* _Directions for this task_: Write out the complete data exactly as written.

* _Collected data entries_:
====

Relaxed structures: R-3c LaAlO3(01-12) on I-42m Ag2ZnSnS4(001)

1 cell of LaAlO3(01-12) on 1 of Ag2ZnSnS4(001), with [2-1-10] along [100]; the film is strained by +2.1% and +1.9% in the plane and −1.2% along its normal. The learned potential PET-MAD placed the film on the substrate, for up to three pairs of terminations. DFT then relaxed up to 6 Å on each side of the interface, with the rest of the substrate held and the rest of the film rigid, and the same atoms of each slab alone.

The interface (8 Ag, 10 Al, 10 La, 30 O, 16 S, 4 Sn and 4 Zn atoms), relaxed in r2SCAN+rVV10:
82
Lattice="5.4507 0 0 0 5.4507 0 0 0 56" pbc="T T F"
Ag 2.716 0.005 6.788
S 1.13 1.625 7.2
S 4.308 3.839 7.195
Sn 5.448 0.004 8.646
Zn 2.724 2.728 8.587
S 4.025 1.396 10.035
S 1.421 4.066 10.034
Ag 2.725 0 11.676
Ag 0 2.725 11.676
S 1.328 1.328 13.316
S 4.122 4.122 13.316
Zn 0 0 14.714
Sn 2.725 2.725 14.714
S 4.122 1.328 16.113
S 1.328 4.122 16.113
Ag 2.725 0 17.752
Ag 0 2.725 17.752
S 1.397 1.397 19.391
S 4.054 4.054 19.391
Sn 0 0 20.79
Zn 2.725 2.725 20.79
S 4.054 1.397 22.189
S 1.397 4.054 22.189
Ag 2.725 0 23.828
Ag 0 2.725 23.828
S 1.292 1.296 25.472
S 4.152 4.145 25.472
Sn 2.75 2.693 26.803
Zn 0.006 5.444 26.957
S 1.364 4.035 28.227
S 3.994 1.271 28.327
Ag 4.885 3.009 29.75
O 4.869 5.013 30.554
La 2.584 5.202 30.723
O 1.194 1.063 32.202
O 1.183 3.797 32.278
Al 5.226 5.149 32.324
O 3.758 1.102 32.488
Al 2.414 2.435 32.584
O 3.723 3.794 32.592
La 5.145 2.418 34.178
O 5.359 5.209 34.212
O 2.209 2.376 34.34
La 2.435 5.15 34.308
O 3.747 1.014 36.027
O 3.86 3.739 35.963
Al 5.164 5.16 36.128
Al 2.424 2.428 36.161
O 1.128 3.856 36.246
O 1.005 1.125 36.286
La 5.148 2.438 38.003
O 2.614 2.467 38.004
O 4.969 5.125 38.005
La 2.437 5.157 38.004
O 1.131 1.012 39.723
O 1.004 3.739 39.763
Al 2.429 2.439 39.871
Al 5.155 5.164 39.871
O 3.853 1.141 39.979
O 3.73 3.861 40.019
O 2.243 2.41 41.738
La 5.162 2.442 41.736
La 2.422 5.173 41.736
O 5.339 5.202 41.736
O 3.73 1.024 43.496
O 3.857 3.748 43.456
Al 2.429 2.45 43.603
Al 5.154 5.175 43.603
O 1.128 3.876 43.712
O 1.005 1.146 43.752
O 2.652 2.473 45.397
La 2.433 5.191 45.423
O 4.961 5.147 45.536
La 5.175 2.467 45.573
Al 2.466 2.46 47.147
O 1.147 1.101 47.2
O 1.129 3.791 47.226
O 3.674 1.087 47.474
O 3.651 3.842 47.498
Al 5.008 5.178 47.462
La 2.117 5.185 48.953
O 0.019 5.194 49.22

The strained slab of R-3c LaAlO3(01-12) alone (10 Al, 10 La and 30 O atoms), relaxed in r2SCAN+rVV10:
50
Lattice="5.4507 0 0 0 5.4507 0 0 0 32" pbc="T T F"
O 4.798 5.129 6.64
La 2.675 5.136 6.913
O 1.207 1.036 8.348
O 1.19 3.789 8.38
Al 5.263 5.149 8.396
O 3.733 1.081 8.653
Al 2.397 2.413 8.721
O 3.719 3.768 8.679
La 5.133 2.411 10.293
O 5.356 5.177 10.324
La 2.427 5.136 10.441
O 2.196 2.394 10.472
O 3.74 1.005 12.146
O 3.854 3.729 12.096
Al 5.158 5.148 12.247
Al 2.416 2.422 12.288
O 0.997 1.117 12.412
O 1.12 3.847 12.373
La 5.14 2.429 14.13
O 2.607 2.458 14.13
La 2.429 5.149 14.13
O 4.961 5.117 14.131
O 1.124 1.004 15.85
O 0.997 3.731 15.889
Al 2.421 2.431 15.997
Al 5.147 5.156 15.997
O 3.846 1.132 16.105
O 3.723 3.853 16.145
O 2.236 2.402 17.864
La 5.155 2.434 17.863
La 2.415 5.165 17.862
O 5.332 5.194 17.863
O 3.722 1.016 19.622
O 3.849 3.739 19.582
Al 2.422 2.441 19.73
Al 5.147 5.166 19.73
O 1.12 3.868 19.838
O 0.997 1.138 19.878
O 2.645 2.465 21.523
La 2.426 5.183 21.549
La 5.167 2.459 21.699
O 4.953 5.139 21.662
O 1.14 1.092 23.326
Al 2.458 2.451 23.273
O 1.122 3.783 23.352
O 3.666 1.078 23.6
O 3.644 3.834 23.624
Al 5.001 5.17 23.588
La 2.109 5.177 25.079
O 0.011 5.185 25.346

====

* _Task response_:
Relaxed structures: R-3c LaAlO3(01-12) on I-42m Ag2ZnSnS4(001)

1 cell of LaAlO3(01-12) on 1 of Ag2ZnSnS4(001), with [2-1-10] along [100]; the film is strained by +2.1% and +1.9% in the plane and −1.2% along its normal. The learned potential PET-MAD placed the film on the substrate, for up to three pairs of terminations. DFT then relaxed up to 6 Å on each side of the interface, with the rest of the substrate held and the rest of the film rigid, and the same atoms of each slab alone.

The interface (8 Ag, 10 Al, 10 La, 30 O, 16 S, 4 Sn and 4 Zn atoms), relaxed in r2SCAN+rVV10:
82
Lattice="5.4507 0 0 0 5.4507 0 0 0 56" pbc="T T F"
Ag 2.716 0.005 6.788
S 1.13 1.625 7.2
S 4.308 3.839 7.195
Sn 5.448 0.004 8.646
Zn 2.724 2.728 8.587
S 4.025 1.396 10.035
S 1.421 4.066 10.034
Ag 2.725 0 11.676
Ag 0 2.725 11.676
S 1.328 1.328 13.316
S 4.122 4.122 13.316
Zn 0 0 14.714
Sn 2.725 2.725 14.714
S 4.122 1.328 16.113
S 1.328 4.122 16.113
Ag 2.725 0 17.752
Ag 0 2.725 17.752
S 1.397 1.397 19.391
S 4.054 4.054 19.391
Sn 0 0 20.79
Zn 2.725 2.725 20.79
S 4.054 1.397 22.189
S 1.397 4.054 22.189
Ag 2.725 0 23.828
Ag 0 2.725 23.828
S 1.292 1.296 25.472
S 4.152 4.145 25.472
Sn 2.75 2.693 26.803
Zn 0.006 5.444 26.957
S 1.364 4.035 28.227
S 3.994 1.271 28.327
Ag 4.885 3.009 29.75
O 4.869 5.013 30.554
La 2.584 5.202 30.723
O 1.194 1.063 32.202
O 1.183 3.797 32.278
Al 5.226 5.149 32.324
O 3.758 1.102 32.488
Al 2.414 2.435 32.584
O 3.723 3.794 32.592
La 5.145 2.418 34.178
O 5.359 5.209 34.212
O 2.209 2.376 34.34
La 2.435 5.15 34.308
O 3.747 1.014 36.027
O 3.86 3.739 35.963
Al 5.164 5.16 36.128
Al 2.424 2.428 36.161
O 1.128 3.856 36.246
O 1.005 1.125 36.286
La 5.148 2.438 38.003
O 2.614 2.467 38.004
O 4.969 5.125 38.005
La 2.437 5.157 38.004
O 1.131 1.012 39.723
O 1.004 3.739 39.763
Al 2.429 2.439 39.871
Al 5.155 5.164 39.871
O 3.853 1.141 39.979
O 3.73 3.861 40.019
O 2.243 2.41 41.738
La 5.162 2.442 41.736
La 2.422 5.173 41.736
O 5.339 5.202 41.736
O 3.73 1.024 43.496
O 3.857 3.748 43.456
Al 2.429 2.45 43.603
Al 5.154 5.175 43.603
O 1.128 3.876 43.712
O 1.005 1.146 43.752
O 2.652 2.473 45.397
La 2.433 5.191 45.423
O 4.961 5.147 45.536
La 5.175 2.467 45.573
Al 2.466 2.46 47.147
O 1.147 1.101 47.2
O 1.129 3.791 47.226
O 3.674 1.087 47.474
O 3.651 3.842 47.498
Al 5.008 5.178 47.462
La 2.117 5.185 48.953
O 0.019 5.194 49.22

The strained slab of R-3c LaAlO3(01-12) alone (10 Al, 10 La and 30 O atoms), relaxed in r2SCAN+rVV10:
50
Lattice="5.4507 0 0 0 5.4507 0 0 0 32" pbc="T T F"
O 4.798 5.129 6.64
La 2.675 5.136 6.913
O 1.207 1.036 8.348
O 1.19 3.789 8.38
Al 5.263 5.149 8.396
O 3.733 1.081 8.653
Al 2.397 2.413 8.721
O 3.719 3.768 8.679
La 5.133 2.411 10.293
O 5.356 5.177 10.324
La 2.427 5.136 10.441
O 2.196 2.394 10.472
O 3.74 1.005 12.146
O 3.854 3.729 12.096
Al 5.158 5.148 12.247
Al 2.416 2.422 12.288
O 0.997 1.117 12.412
O 1.12 3.847 12.373
La 5.14 2.429 14.13
O 2.607 2.458 14.13
La 2.429 5.149 14.13
O 4.961 5.117 14.131
O 1.124 1.004 15.85
O 0.997 3.731 15.889
Al 2.421 2.431 15.997
Al 5.147 5.156 15.997
O 3.846 1.132 16.105
O 3.723 3.853 16.145
O 2.236 2.402 17.864
La 5.155 2.434 17.863
La 2.415 5.165 17.862
O 5.332 5.194 17.863
O 3.722 1.016 19.622
O 3.849 3.739 19.582
Al 2.422 2.441 19.73
Al 5.147 5.166 19.73
O 1.12 3.868 19.838
O 0.997 1.138 19.878
O 2.645 2.465 21.523
La 2.426 5.183 21.549
La 5.167 2.459 21.699
O 4.953 5.139 21.662
O 1.14 1.092 23.326
Al 2.458 2.451 23.273
O 1.122 3.783 23.352
O 3.666 1.078 23.6
O 3.644 3.834 23.624
Al 5.001 5.17 23.588
La 2.109 5.177 25.079
O 0.011 5.185 25.346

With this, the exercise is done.